> [What is being asked]: Among the entries below, how many lines include "r²SCAN"? Answer with the number only.
*** Supplied data Section Begins ***
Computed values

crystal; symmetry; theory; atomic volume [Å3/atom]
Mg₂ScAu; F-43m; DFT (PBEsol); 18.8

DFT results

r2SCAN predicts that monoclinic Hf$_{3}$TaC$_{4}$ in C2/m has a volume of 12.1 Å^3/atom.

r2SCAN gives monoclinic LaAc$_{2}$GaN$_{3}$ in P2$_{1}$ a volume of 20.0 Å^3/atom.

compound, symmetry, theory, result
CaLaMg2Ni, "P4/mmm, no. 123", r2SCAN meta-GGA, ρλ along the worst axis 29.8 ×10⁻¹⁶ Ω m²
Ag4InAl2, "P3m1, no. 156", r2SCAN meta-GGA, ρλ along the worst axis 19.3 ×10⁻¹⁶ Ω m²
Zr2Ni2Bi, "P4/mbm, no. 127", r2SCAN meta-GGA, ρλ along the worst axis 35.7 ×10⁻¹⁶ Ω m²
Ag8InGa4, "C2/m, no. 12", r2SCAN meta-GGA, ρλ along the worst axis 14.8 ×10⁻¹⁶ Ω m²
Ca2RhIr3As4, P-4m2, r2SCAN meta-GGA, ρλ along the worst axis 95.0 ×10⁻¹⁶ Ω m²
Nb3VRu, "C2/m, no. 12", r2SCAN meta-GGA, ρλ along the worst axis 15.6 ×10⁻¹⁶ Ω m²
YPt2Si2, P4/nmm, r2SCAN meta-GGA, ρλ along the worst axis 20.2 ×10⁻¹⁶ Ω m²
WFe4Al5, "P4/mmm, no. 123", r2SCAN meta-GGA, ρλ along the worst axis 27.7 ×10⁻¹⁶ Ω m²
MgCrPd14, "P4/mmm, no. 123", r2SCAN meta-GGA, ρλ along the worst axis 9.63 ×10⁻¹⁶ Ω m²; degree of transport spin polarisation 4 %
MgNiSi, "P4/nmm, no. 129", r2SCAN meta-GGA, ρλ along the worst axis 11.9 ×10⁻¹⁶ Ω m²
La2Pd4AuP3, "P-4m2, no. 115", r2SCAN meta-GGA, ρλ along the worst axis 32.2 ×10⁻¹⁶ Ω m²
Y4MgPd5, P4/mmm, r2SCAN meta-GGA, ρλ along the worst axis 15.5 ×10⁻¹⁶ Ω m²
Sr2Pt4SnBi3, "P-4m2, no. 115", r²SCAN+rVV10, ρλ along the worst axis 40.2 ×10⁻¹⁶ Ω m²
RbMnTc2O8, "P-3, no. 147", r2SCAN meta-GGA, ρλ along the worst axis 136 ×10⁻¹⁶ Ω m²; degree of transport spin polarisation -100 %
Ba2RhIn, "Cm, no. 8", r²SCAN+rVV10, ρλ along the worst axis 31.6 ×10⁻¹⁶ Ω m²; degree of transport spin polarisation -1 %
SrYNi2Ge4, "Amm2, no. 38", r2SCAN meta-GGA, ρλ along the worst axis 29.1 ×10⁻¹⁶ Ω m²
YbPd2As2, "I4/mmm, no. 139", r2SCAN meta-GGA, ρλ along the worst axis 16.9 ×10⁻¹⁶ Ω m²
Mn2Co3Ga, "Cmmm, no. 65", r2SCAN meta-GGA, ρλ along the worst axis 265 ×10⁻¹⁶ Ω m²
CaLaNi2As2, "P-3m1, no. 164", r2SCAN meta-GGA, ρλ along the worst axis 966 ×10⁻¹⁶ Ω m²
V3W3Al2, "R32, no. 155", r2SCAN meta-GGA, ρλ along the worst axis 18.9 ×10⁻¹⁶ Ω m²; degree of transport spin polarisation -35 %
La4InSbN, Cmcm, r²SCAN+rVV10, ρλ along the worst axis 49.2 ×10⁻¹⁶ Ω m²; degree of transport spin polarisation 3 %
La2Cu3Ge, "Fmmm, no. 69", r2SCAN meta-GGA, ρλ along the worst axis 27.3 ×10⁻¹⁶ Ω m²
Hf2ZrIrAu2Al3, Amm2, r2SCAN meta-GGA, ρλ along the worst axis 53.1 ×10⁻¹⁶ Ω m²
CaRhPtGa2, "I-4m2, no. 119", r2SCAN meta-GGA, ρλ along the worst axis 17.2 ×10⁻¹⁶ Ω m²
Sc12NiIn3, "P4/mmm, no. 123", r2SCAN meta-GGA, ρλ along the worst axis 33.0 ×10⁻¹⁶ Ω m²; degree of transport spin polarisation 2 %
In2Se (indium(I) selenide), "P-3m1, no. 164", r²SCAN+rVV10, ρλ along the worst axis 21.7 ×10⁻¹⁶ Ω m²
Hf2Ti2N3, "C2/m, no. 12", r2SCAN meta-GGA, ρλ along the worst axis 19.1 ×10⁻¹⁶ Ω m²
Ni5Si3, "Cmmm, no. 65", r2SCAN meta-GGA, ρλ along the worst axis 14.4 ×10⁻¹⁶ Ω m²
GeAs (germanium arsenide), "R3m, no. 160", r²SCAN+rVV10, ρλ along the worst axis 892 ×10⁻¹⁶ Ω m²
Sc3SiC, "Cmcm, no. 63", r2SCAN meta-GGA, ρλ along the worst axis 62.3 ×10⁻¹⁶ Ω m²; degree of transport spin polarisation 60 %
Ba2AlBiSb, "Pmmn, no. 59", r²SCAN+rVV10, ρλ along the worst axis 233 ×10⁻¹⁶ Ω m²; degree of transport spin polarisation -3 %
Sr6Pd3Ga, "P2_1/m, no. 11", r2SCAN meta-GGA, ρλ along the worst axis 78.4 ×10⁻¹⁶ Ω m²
*** Supplied data Section Ends ***
> [Final answer]: 6